● What this task involves
Return exactly those lines of the material below that fall between the line holding "3C-SiC [F-43m], N" and the line holding "The binding energy", inclusive.

● Given data
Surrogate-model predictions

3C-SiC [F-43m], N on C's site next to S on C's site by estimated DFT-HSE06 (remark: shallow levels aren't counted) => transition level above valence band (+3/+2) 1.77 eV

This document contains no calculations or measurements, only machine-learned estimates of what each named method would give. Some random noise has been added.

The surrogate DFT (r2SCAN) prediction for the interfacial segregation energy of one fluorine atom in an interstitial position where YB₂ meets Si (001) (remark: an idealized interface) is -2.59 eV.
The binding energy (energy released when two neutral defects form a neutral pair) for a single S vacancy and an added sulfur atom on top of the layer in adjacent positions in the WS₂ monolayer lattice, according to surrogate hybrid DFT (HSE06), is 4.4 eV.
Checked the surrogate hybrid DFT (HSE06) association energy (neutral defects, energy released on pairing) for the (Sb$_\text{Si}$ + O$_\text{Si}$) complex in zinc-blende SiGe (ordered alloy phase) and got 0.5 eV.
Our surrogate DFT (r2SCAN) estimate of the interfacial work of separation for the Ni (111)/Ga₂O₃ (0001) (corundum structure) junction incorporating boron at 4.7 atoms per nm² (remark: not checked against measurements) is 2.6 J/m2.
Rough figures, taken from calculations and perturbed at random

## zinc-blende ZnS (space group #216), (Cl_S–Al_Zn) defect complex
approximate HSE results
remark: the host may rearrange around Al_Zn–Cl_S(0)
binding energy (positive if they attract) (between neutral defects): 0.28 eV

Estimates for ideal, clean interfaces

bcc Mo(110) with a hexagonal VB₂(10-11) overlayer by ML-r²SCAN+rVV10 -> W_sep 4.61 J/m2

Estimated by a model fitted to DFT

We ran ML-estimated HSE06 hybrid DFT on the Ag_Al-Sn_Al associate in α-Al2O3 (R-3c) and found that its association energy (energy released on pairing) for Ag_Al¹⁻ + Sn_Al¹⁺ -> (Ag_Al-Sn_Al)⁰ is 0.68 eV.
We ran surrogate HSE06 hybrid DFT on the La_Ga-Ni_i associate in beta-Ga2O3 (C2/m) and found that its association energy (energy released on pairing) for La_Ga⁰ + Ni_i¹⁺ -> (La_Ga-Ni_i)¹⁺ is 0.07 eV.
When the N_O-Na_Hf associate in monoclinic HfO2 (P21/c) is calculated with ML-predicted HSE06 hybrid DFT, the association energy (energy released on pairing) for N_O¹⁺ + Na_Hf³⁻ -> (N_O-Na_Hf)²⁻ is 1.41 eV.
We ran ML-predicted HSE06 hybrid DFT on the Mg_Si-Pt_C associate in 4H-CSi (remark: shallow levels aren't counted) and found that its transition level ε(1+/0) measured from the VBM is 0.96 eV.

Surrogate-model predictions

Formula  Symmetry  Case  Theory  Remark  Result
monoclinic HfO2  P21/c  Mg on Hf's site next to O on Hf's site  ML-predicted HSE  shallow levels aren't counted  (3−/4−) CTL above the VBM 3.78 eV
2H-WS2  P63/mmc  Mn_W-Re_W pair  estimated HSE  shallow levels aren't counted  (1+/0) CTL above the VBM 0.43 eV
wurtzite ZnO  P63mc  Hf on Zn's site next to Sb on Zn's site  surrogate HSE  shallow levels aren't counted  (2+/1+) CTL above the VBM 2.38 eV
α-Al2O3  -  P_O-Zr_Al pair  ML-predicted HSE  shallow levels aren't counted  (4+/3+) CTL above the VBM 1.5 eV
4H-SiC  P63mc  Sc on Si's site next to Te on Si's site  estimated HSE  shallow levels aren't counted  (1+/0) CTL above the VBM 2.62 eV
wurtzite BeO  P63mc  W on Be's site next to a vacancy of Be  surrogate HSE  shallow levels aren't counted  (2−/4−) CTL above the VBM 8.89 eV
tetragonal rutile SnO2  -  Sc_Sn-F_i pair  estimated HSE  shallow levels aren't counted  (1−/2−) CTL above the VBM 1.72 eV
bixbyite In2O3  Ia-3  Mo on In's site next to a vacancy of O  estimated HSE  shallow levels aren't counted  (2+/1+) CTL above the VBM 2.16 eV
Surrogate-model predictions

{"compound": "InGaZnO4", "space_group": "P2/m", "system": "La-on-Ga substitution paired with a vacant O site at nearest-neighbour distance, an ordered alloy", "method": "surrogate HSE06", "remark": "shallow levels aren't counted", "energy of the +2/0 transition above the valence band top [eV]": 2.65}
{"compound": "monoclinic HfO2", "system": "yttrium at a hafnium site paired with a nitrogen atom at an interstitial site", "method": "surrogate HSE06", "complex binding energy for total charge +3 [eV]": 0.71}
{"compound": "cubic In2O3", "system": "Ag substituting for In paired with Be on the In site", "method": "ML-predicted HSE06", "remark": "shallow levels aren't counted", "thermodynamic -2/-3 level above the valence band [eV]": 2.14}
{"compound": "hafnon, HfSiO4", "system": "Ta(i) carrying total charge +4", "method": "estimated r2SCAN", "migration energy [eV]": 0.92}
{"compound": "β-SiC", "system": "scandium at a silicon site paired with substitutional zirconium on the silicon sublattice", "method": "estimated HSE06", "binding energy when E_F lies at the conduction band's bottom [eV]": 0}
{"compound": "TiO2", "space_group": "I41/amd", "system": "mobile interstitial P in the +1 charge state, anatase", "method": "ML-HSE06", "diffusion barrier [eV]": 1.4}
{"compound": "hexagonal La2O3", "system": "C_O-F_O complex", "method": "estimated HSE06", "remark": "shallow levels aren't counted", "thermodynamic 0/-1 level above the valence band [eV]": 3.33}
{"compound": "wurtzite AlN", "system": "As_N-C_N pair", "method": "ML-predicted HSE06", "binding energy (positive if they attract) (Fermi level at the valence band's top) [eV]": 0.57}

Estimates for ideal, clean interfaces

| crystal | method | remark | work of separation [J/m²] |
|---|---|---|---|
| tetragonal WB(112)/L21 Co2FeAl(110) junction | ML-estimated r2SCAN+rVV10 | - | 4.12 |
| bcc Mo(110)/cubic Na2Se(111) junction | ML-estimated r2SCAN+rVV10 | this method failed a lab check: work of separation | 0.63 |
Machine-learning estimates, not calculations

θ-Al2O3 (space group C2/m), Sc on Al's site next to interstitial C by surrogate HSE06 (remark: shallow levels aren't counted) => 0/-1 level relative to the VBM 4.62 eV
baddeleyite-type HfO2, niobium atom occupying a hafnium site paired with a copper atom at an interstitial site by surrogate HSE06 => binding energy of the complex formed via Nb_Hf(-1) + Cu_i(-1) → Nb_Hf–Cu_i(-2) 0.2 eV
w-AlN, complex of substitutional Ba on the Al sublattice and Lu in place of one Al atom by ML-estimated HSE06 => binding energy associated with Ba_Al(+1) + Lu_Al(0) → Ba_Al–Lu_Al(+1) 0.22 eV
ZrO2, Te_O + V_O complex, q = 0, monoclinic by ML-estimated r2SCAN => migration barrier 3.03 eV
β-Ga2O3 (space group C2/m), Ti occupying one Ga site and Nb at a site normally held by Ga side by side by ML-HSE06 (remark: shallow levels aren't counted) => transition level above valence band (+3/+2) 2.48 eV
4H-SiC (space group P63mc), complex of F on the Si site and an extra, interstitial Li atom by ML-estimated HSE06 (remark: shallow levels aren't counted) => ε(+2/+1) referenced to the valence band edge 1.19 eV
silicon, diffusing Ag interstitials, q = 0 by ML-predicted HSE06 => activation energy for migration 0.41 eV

● Problem solution
3C-SiC [F-43m], N on C's site next to S on C's site by estimated DFT-HSE06 (remark: shallow levels aren't counted) => transition level above valence band (+3/+2) 1.77 eV

This document contains no calculations or measurements, only machine-learned estimates of what each named method would give. Some random noise has been added.

The surrogate DFT (r2SCAN) prediction for the interfacial segregation energy of one fluorine atom in an interstitial position where YB₂ meets Si (001) (remark: an idealized interface) is -2.59 eV.
The binding energy (energy released when two neutral defects form a neutral pair) for a single S vacancy and an added sulfur atom on top of the layer in adjacent positions in the WS₂ monolayer lattice, according to surrogate hybrid DFT (HSE06), is 4.4 eV.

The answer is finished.